**Try it**
Determine how many lines in this listing contain the word "antisite" and report that number by itself.
=====
Calculated properties

## InAl5N5P (Cm, no. 8), neutral lithium interstitial (Li_i), supercell size: 36 atoms, reference: pure elements
N12 results
remark: doubtful: it includes the strain energy of another functional's geometry
energy of formation: 1.23 eV

## ordered In0.25Ga0.75N (P-4m2, no. 115), neutral antisite gallium on the indium sublattice (Ga_In), supercell size: 32 atoms, reference: pure elements
MACE-MPA-0 (machine-learned potential) results
energy of formation: -1.17 eV

## Rb4CaBr6 (R-3c, no. 167), neutral vacant calcium site (Va_Ca), supercell size: 44 atoms, reference: pure elements
LDA results
remark: doubtful: it includes the strain energy of another functional's geometry
energy of formation: 8.87 eV

## ordered InP0.625Sb0.375 (Pm, no. 6), neutral antisite antimony on the indium sublattice (Sb_In) (site 6 of 8), supercell size: 32 atoms, reference: pure elements
LDA results
remark: doubtful: it includes the strain energy of another functional's geometry
energy of formation: 1.51 eV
=====
**Response to this exercise**
2